▸ WORK REQUEST
Return, word for word, only the lines of the data below that lie between the line with "O 11.282 0.831 15.753" and the line with "Si 11.229 6.591 14.801", those two lines included.

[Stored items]
·····

Relaxed structures from a DFT study of the reaction O-SiMe(OMe)2* + H2O → O-SiMe(OH)(OMe)* + MeOH (co-reactant's ligand exchange; following O-H* + SiMe(OMe)3 → O-SiMe(OMe)2* + MeOH; the grafted Si is bonded to one O of the surface) on amorphous SiO2 with 4.1 OH per nm²

They can include metastable forms and reference structures, such as a clean host or a free molecule. Learned potentials proposed many of the starting structures, and made any amorphous part.

A molecule (C4H12O3Si), relaxed in r2SCAN+rVV10:
20
C4H12O3Si
Si -0.039 0.173 -0.365
C 0.076 -0.519 -2.072
H -0.693 -1.274 -2.247
H -0.06 0.269 -2.814
H 1.048 -0.985 -2.245
C 2.434 1.058 0.232
O 1.069 1.325 -0.046
H 2.938 0.627 -0.639
H 2.536 0.371 1.075
H 2.919 2.002 0.478
C -1.928 1.543 0.94
O -1.514 0.85 -0.231
H -1.349 2.46 1.073
H -1.81 0.921 1.832
H -2.981 1.799 0.825
C -0.564 -2.169 0.837
O 0.206 -0.98 0.776
H -0.311 -2.692 1.759
H -0.342 -2.828 -0.008
H -1.637 -1.952 0.84

A slab (C3H20O62Si30), relaxed in r2SCAN+rVV10 with the first 34 atoms held:
115
Lattice="12.0481 0 0 -0.1842 12.0409 0 0 0 25" pbc="T T F"
H 6.495 8.504 6
H 1.397 2.37 6.221
H 5.891 4.253 6.189
H 11.44 11.547 6.235
O 0.269 11.591 6.618
O 0.771 2.226 6.933
O 8.161 3.645 7.092
H 10.633 4.226 7.212
Si 6.606 3.958 7.436
Si 6.571 8.685 7.449
Si 0.771 0.764 7.654
O 7.192 10.182 7.744
H 2.94 4.14 7.884
Si 9.444 3.98 8.027
O 5.941 2.668 8.148
O 7.549 7.546 8.092
O 5.076 8.57 8.086
O 2.237 0.405 8.21
O 6.488 5.182 8.481
O 9.145 0.083 8.704
O 11.695 0.874 8.784
O 9.067 5.368 8.81
O 3.884 10.753 8.875
O 9.703 2.679 8.951
Si 7.654 6.183 8.968
Si 7.948 10.878 9.001
Si 3.326 0.06 9.347
Si 10.2 1.178 9.301
Si 4.285 9.267 9.312
O 8.806 9.659 9.647
O 2.968 8.441 9.835
O 6.863 11.426 10.101
O 5.329 9.28 10.562
O 2.308 11.819 10.685
Si 3.018 4.294 9.329
O 3.006 5.889 9.466
O 4.469 1.166 9.661
Si 5.367 2.514 9.67
O 4.388 3.749 9.988
O 1.812 3.579 10.148
O 7.319 6.415 10.536
Si 2.846 7.021 10.575
O 6.529 2.617 10.811
O 10.353 1.095 10.901
Si 9.195 9.469 11.216
O 1.401 6.788 11.28
O 11.73 3.281 11.54
O 10.682 9.987 11.504
O 4.128 7.032 11.581
Si 1.297 3.309 11.66
O 8.998 7.956 11.71
Si 7.108 11.493 11.705
O 9.043 3.183 11.768
Si 10.453 2.367 11.907
Si 4.961 8.401 11.911
O 7.971 0.861 12.04
Si 7.613 2.435 12.009
Si 7.654 7.078 11.967
Si 2.005 0.276 12.14
O 8.176 10.359 12.103
O 1.941 1.912 12.222
O 0.331 11.777 12.372
O 6.406 7.996 12.488
O 1.7 4.57 12.633
Si 1.176 6.118 12.746
O 5.864 11.335 12.727
O 3.972 9.263 12.85
Si 11.424 10.566 12.816
O 7.94 6.051 13.173
O 2.755 11.625 13.276
O 10.729 1.831 13.396
O 11.723 6.119 13.367
O 0.231 9.313 13.374
O 7.14 2.763 13.52
O 1.969 7.168 13.715
O 10.362 11.223 13.874
Si 3.371 10.276 13.958
Si 1.173 8.443 14.375
Si 5.955 11.29 14.379
Si 10.318 0.697 14.469
H 8.014 10.409 14.489
Si 8.251 6.475 14.728
O 9.717 7.199 14.74
O 8.775 0.971 14.839
H 1.903 2.43 14.816
Si 7.4 1.868 14.879
Si 11.198 6.581 14.862
O 2.289 9.49 14.886
O 7.133 10.271 14.857
O 4.569 10.697 14.939
O 6.246 0.739 14.955
H 7.043 8.357 15.134
H 2.123 4.103 15.356
O 7.12 7.417 15.36
O 0.161 7.742 15.432
O 8.368 5.129 15.636
C 1.845 3.101 15.676
O 11.271 0.837 15.752
H 11.714 4.565 15.945
H 9.289 4.983 15.929
O 11.082 5.321 15.865
H 7.555 3.73 16.052
O 7.313 2.788 16.178
O 0.506 3.151 16.191
H 2.442 0.206 16.474
H 2.536 2.768 16.452
H 0.845 11.197 16.733
Si 11.864 1.826 16.912
C 1.509 11.926 17.203
H 9.735 2.91 17.461
O 0.958 0.997 17.704
C 10.545 2.439 18.024
H 2.019 11.455 18.041
H 10.107 1.61 18.581
H 10.935 3.164 18.739

A slab (C3H20O62Si30), relaxed in r2SCAN+rVV10 with the first 34 atoms held:
115
Lattice="12.0481 0 0 -0.1842 12.0409 0 0 0 25" pbc="T T F"
H 6.495 8.504 6
H 1.397 2.37 6.221
H 5.891 4.253 6.189
H 11.44 11.547 6.236
O 0.269 11.591 6.618
O 0.771 2.226 6.933
O 8.161 3.645 7.092
H 10.633 4.226 7.212
Si 6.606 3.958 7.436
Si 6.571 8.685 7.449
Si 0.771 0.764 7.654
O 7.192 10.182 7.744
H 2.94 4.14 7.884
Si 9.444 3.98 8.027
O 5.941 2.668 8.148
O 7.549 7.546 8.092
O 5.076 8.57 8.086
O 2.237 0.405 8.21
O 6.488 5.182 8.481
O 9.145 0.083 8.704
O 11.695 0.874 8.784
O 9.067 5.368 8.81
O 3.884 10.753 8.875
O 9.703 2.679 8.951
Si 7.654 6.183 8.968
Si 7.948 10.878 9.001
Si 3.326 0.06 9.347
Si 10.2 1.178 9.301
Si 4.285 9.267 9.312
O 8.806 9.659 9.647
O 2.968 8.441 9.835
O 6.863 11.426 10.101
O 5.329 9.28 10.562
O 2.308 11.819 10.685
Si 3.018 4.291 9.328
O 3.012 5.888 9.454
O 4.469 1.166 9.66
Si 5.366 2.515 9.669
O 4.389 3.75 9.987
O 1.816 3.577 10.152
O 7.321 6.416 10.536
Si 2.851 7.017 10.565
O 6.523 2.618 10.813
O 10.35 1.097 10.9
Si 9.191 9.474 11.22
O 1.403 6.782 11.261
O 11.73 3.282 11.534
O 10.671 10.003 11.526
O 4.133 7.025 11.572
Si 1.297 3.304 11.665
O 8.999 7.959 11.711
Si 7.104 11.494 11.707
O 9.034 3.191 11.751
Si 10.444 2.378 11.896
Si 4.962 8.396 11.908
O 7.966 0.864 12.04
Si 7.61 2.437 12.008
Si 7.656 7.079 11.966
Si 2.006 0.274 12.141
O 8.169 10.36 12.105
O 1.942 1.909 12.229
O 0.332 11.776 12.382
O 6.406 7.993 12.488
O 1.7 4.569 12.632
Si 1.173 6.115 12.726
O 5.858 11.333 12.727
Si 11.417 10.577 12.838
O 3.97 9.25 12.85
O 7.941 6.048 13.171
O 11.709 6.126 13.321
O 2.757 11.61 13.27
O 10.702 1.852 13.387
O 0.206 9.313 13.4
O 7.145 2.767 13.523
O 1.96 7.166 13.698
O 10.38 11.252 13.913
Si 3.365 10.261 13.959
Si 1.161 8.43 14.376
Si 5.946 11.29 14.38
Si 10.313 0.735 14.48
H 8.021 10.462 14.575
Si 8.245 6.464 14.73
O 9.715 7.181 14.747
O 8.76 0.961 14.841
Si 11.192 6.551 14.826
O 6.23 0.743 14.949
Si 7.391 1.866 14.881
O 2.281 9.475 14.884
O 7.122 10.276 14.869
O 4.564 10.687 14.937
H 7.039 8.346 15.131
H 2.686 3.31 15.174
O 7.118 7.408 15.364
O 0.159 7.695 15.424
H 2.391 0.622 15.602
H 1.859 4.82 15.599
O 8.356 5.118 15.639
O 0.685 3.13 15.719
H 11.679 4.451 15.695
O 11.236 0.969 15.769
O 11.093 5.243 15.778
C 1.969 3.766 15.856
H 9.282 4.938 15.892
H 7.553 3.72 16.067
O 7.303 2.78 16.185
Si 0.411 1.708 16.548
C 1.93 0.679 16.59
H 2.338 3.7 16.882
H 1.511 11.704 16.912
H 2.673 1.082 17.28
H 9.928 2.274 17.842
O 11.992 2.03 18.064
H 10.852 3.768 18.157
C 10.775 2.702 18.387
H 10.602 2.584 19.455

A slab (C3H20O62Si30), relaxed in r2SCAN+rVV10 with the first 34 atoms held:
115
Lattice="12.0481 0 0 -0.1842 12.0409 0 0 0 25" pbc="T T F"
H 6.495 8.504 6
H 1.397 2.37 6.221
H 5.891 4.253 6.189
H 11.44 11.547 6.236
O 0.269 11.591 6.618
O 0.771 2.226 6.933
O 8.161 3.645 7.092
H 10.633 4.226 7.212
Si 6.606 3.958 7.436
Si 6.571 8.685 7.449
Si 0.771 0.764 7.654
O 7.192 10.182 7.744
H 2.94 4.14 7.884
Si 9.444 3.98 8.027
O 5.941 2.668 8.148
O 7.549 7.546 8.092
O 5.076 8.57 8.086
O 2.237 0.405 8.21
O 6.488 5.182 8.481
O 9.145 0.083 8.704
O 11.695 0.874 8.784
O 9.067 5.368 8.81
O 3.884 10.753 8.875
O 9.703 2.679 8.951
Si 7.654 6.183 8.968
Si 7.948 10.878 9.001
Si 3.326 0.06 9.347
Si 10.2 1.178 9.301
Si 4.285 9.267 9.312
O 8.806 9.659 9.647
O 2.968 8.441 9.835
O 6.863 11.426 10.101
O 5.329 9.28 10.562
O 2.308 11.819 10.685
Si 3.02 4.295 9.329
O 3.012 5.891 9.462
O 4.469 1.165 9.661
Si 5.367 2.513 9.669
O 4.389 3.748 9.988
O 1.813 3.586 10.151
O 7.32 6.417 10.536
Si 2.848 7.021 10.573
O 6.531 2.613 10.807
O 10.352 1.096 10.901
Si 9.194 9.468 11.216
O 1.402 6.786 11.275
O 11.73 3.283 11.54
O 10.679 9.994 11.503
O 4.13 7.031 11.58
Si 1.297 3.313 11.663
O 8.999 7.955 11.711
Si 7.108 11.491 11.705
O 9.042 3.183 11.764
Si 10.453 2.369 11.907
Si 4.962 8.401 11.912
O 7.971 0.859 12.046
Si 7.613 2.433 12.006
Si 7.656 7.076 11.968
Si 2.005 0.279 12.139
O 8.174 10.356 12.103
O 1.943 1.915 12.221
O 0.329 11.785 12.374
O 6.407 7.992 12.491
O 1.697 4.574 12.639
Si 1.174 6.124 12.745
O 5.862 11.327 12.724
O 3.972 9.263 12.85
Si 11.418 10.576 12.816
O 7.944 6.042 13.169
O 2.757 11.628 13.273
O 10.726 1.837 13.397
O 11.719 6.13 13.359
O 0.224 9.323 13.374
O 7.135 2.766 13.514
O 1.965 7.179 13.71
O 10.35 11.235 13.87
Si 3.369 10.279 13.957
Si 1.167 8.453 14.373
Si 5.957 11.281 14.375
Si 10.315 0.707 14.473
H 8.013 10.392 14.485
Si 8.26 6.442 14.73
O 9.713 7.19 14.743
O 6.248 0.732 14.947
O 8.776 0.998 14.858
Si 7.387 1.875 14.875
H 1.981 2.302 14.858
Si 11.2 6.585 14.859
O 2.284 9.499 14.883
O 7.132 10.263 14.856
O 4.57 10.694 14.937
H 7.029 8.299 15.143
H 2.211 4.006 15.281
O 7.12 7.364 15.379
O 0.155 7.752 15.428
O 8.395 5.085 15.618
C 1.91 3.034 15.666
O 11.282 0.831 15.753
H 11.737 4.581 15.943
H 9.31 4.936 15.93
O 11.1 5.327 15.861
O 0.562 3.141 16.14
H 7.558 3.72 16.064
O 7.247 2.795 16.17
H 2.583 2.75 16.477
Si 11.831 1.886 16.875
H 1.695 0.45 17.44
O 10.601 2.647 17.604
H 8.711 1.839 17.832
C 0.901 0.95 17.998
C 9.626 1.977 18.406
H 0.35 0.173 18.531
H 1.361 1.606 18.738
H 9.988 1.005 18.755
H 9.414 2.602 19.273

A slab (C3H20O62Si30), relaxed in r2SCAN+rVV10 with the first 34 atoms held:
115
Lattice="12.0481 0 0 -0.1842 12.0409 0 0 0 25" pbc="T T F"
H 6.495 8.504 6
H 1.397 2.37 6.221
H 5.891 4.253 6.189
H 11.44 11.547 6.236
O 0.269 11.59 6.618
O 0.771 2.226 6.933
O 8.161 3.645 7.092
H 10.634 4.226 7.212
Si 6.606 3.958 7.436
Si 6.571 8.685 7.449
Si 0.771 0.764 7.654
O 7.192 10.182 7.744
H 2.94 4.14 7.884
Si 9.444 3.98 8.027
O 5.941 2.668 8.148
O 7.549 7.546 8.092
O 5.076 8.57 8.086
O 2.237 0.405 8.21
O 6.488 5.182 8.481
O 9.145 0.083 8.704
O 11.695 0.874 8.784
O 9.067 5.368 8.81
O 3.884 10.753 8.875
O 9.703 2.679 8.951
Si 7.654 6.183 8.968
Si 7.948 10.878 9
Si 3.326 0.06 9.346
Si 10.2 1.178 9.301
Si 4.285 9.267 9.312
O 8.806 9.659 9.647
O 2.968 8.441 9.835
O 6.863 11.426 10.101
O 5.329 9.28 10.562
O 2.308 11.819 10.685
Si 3.019 4.296 9.329
O 3.036 5.894 9.442
O 4.472 1.162 9.66
Si 5.367 2.512 9.669
O 4.383 3.741 9.991
O 1.806 3.615 10.166
O 7.331 6.42 10.54
Si 2.864 7.015 10.559
O 6.528 2.617 10.81
O 10.341 1.089 10.903
O 1.416 6.775 11.249
Si 9.201 9.471 11.212
O 11.722 3.262 11.547
O 10.687 10 11.481
O 4.142 7.021 11.571
Si 1.287 3.315 11.673
O 9.006 7.96 11.725
Si 7.106 11.482 11.703
O 9.036 3.173 11.778
Si 10.444 2.352 11.923
Si 4.962 8.397 11.908
Si 7.604 2.43 12.015
Si 7.661 7.081 11.973
Si 2.008 0.287 12.14
O 7.951 0.854 12.054
O 8.182 10.357 12.099
O 1.955 1.924 12.222
O 0.326 11.806 12.369
O 6.407 7.995 12.491
O 1.654 4.578 12.661
Si 1.155 6.137 12.717
O 5.858 11.292 12.713
O 3.953 9.249 12.835
Si 11.418 10.589 12.796
O 7.944 6.052 13.182
O 11.673 6.219 13.265
O 0.243 9.34 13.336
O 2.761 11.624 13.269
O 10.712 1.826 13.416
O 7.122 2.759 13.524
O 1.943 7.175 13.703
O 10.334 11.216 13.849
Si 3.367 10.27 13.947
Si 1.162 8.469 14.348
Si 5.956 11.251 14.362
Si 10.309 0.678 14.488
H 8.035 10.426 14.506
O 8.755 0.965 14.841
Si 8.219 6.432 14.752
Si 11.229 6.591 14.801
O 9.71 7.088 14.84
O 7.15 10.254 14.849
O 6.224 0.704 14.923
Si 7.371 1.837 14.867
O 2.283 9.495 14.879
O 4.579 10.65 14.928
H 7.076 8.368 15.119
H 1.681 3.436 15.253
O 7.129 7.432 15.369
O 0.127 7.788 15.397
O 8.203 5.065 15.62
O 11.455 5.265 15.681
O 11.259 0.719 15.779
H 7.381 3.691 16.011
H 1.851 1.867 16.071
H 11.522 1.578 16.164
O 7.217 2.74 16.179
C 1.614 2.919 16.213
H 8.912 4.859 16.261
O 0.277 2.996 16.734
H 2.324 3.355 16.918
Si 11.579 4.42 17.052
O 10.027 4.052 17.409
H 1.426 5.601 18.063
H 8.598 2.835 18.216
C 9.614 3.147 18.443
C 0.402 5.369 18.363
H 10.261 2.267 18.46
H 11.942 6.316 18.552
H 0.445 4.81 19.3
H 9.647 3.648 19.412

A slab (C3H20O62Si30), relaxed in r2SCAN+rVV10 with the first 34 atoms held:
115
Lattice="12.0481 0 0 -0.1842 12.0409 0 0 0 27.5" pbc="T T F"
H 6.495 8.504 6
H 1.397 2.37 6.221
H 5.891 4.253 6.189
H 11.44 11.547 6.235
O 0.269 11.591 6.618
O 0.771 2.226 6.933
O 8.161 3.645 7.092
H 10.633 4.226 7.212
Si 6.606 3.958 7.436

·····

▸ RESPONSE BELOW
O 11.282 0.831 15.753
H 11.737 4.581 15.943
H 9.31 4.936 15.93
O 11.1 5.327 15.861
O 0.562 3.141 16.14
H 7.558 3.72 16.064
O 7.247 2.795 16.17
H 2.583 2.75 16.477
Si 11.831 1.886 16.875
H 1.695 0.45 17.44
O 10.601 2.647 17.604
H 8.711 1.839 17.832
C 0.901 0.95 17.998
C 9.626 1.977 18.406
H 0.35 0.173 18.531
H 1.361 1.606 18.738
H 9.988 1.005 18.755
H 9.414 2.602 19.273

A slab (C3H20O62Si30), relaxed in r2SCAN+rVV10 with the first 34 atoms held:
115
Lattice="12.0481 0 0 -0.1842 12.0409 0 0 0 25" pbc="T T F"
H 6.495 8.504 6
H 1.397 2.37 6.221
H 5.891 4.253 6.189
H 11.44 11.547 6.236
O 0.269 11.59 6.618
O 0.771 2.226 6.933
O 8.161 3.645 7.092
H 10.634 4.226 7.212
Si 6.606 3.958 7.436
Si 6.571 8.685 7.449
Si 0.771 0.764 7.654
O 7.192 10.182 7.744
H 2.94 4.14 7.884
Si 9.444 3.98 8.027
O 5.941 2.668 8.148
O 7.549 7.546 8.092
O 5.076 8.57 8.086
O 2.237 0.405 8.21
O 6.488 5.182 8.481
O 9.145 0.083 8.704
O 11.695 0.874 8.784
O 9.067 5.368 8.81
O 3.884 10.753 8.875
O 9.703 2.679 8.951
Si 7.654 6.183 8.968
Si 7.948 10.878 9
Si 3.326 0.06 9.346
Si 10.2 1.178 9.301
Si 4.285 9.267 9.312
O 8.806 9.659 9.647
O 2.968 8.441 9.835
O 6.863 11.426 10.101
O 5.329 9.28 10.562
O 2.308 11.819 10.685
Si 3.019 4.296 9.329
O 3.036 5.894 9.442
O 4.472 1.162 9.66
Si 5.367 2.512 9.669
O 4.383 3.741 9.991
O 1.806 3.615 10.166
O 7.331 6.42 10.54
Si 2.864 7.015 10.559
O 6.528 2.617 10.81
O 10.341 1.089 10.903
O 1.416 6.775 11.249
Si 9.201 9.471 11.212
O 11.722 3.262 11.547
O 10.687 10 11.481
O 4.142 7.021 11.571
Si 1.287 3.315 11.673
O 9.006 7.96 11.725
Si 7.106 11.482 11.703
O 9.036 3.173 11.778
Si 10.444 2.352 11.923
Si 4.962 8.397 11.908
Si 7.604 2.43 12.015
Si 7.661 7.081 11.973
Si 2.008 0.287 12.14
O 7.951 0.854 12.054
O 8.182 10.357 12.099
O 1.955 1.924 12.222
O 0.326 11.806 12.369
O 6.407 7.995 12.491
O 1.654 4.578 12.661
Si 1.155 6.137 12.717
O 5.858 11.292 12.713
O 3.953 9.249 12.835
Si 11.418 10.589 12.796
O 7.944 6.052 13.182
O 11.673 6.219 13.265
O 0.243 9.34 13.336
O 2.761 11.624 13.269
O 10.712 1.826 13.416
O 7.122 2.759 13.524
O 1.943 7.175 13.703
O 10.334 11.216 13.849
Si 3.367 10.27 13.947
Si 1.162 8.469 14.348
Si 5.956 11.251 14.362
Si 10.309 0.678 14.488
H 8.035 10.426 14.506
O 8.755 0.965 14.841
Si 8.219 6.432 14.752
Si 11.229 6.591 14.801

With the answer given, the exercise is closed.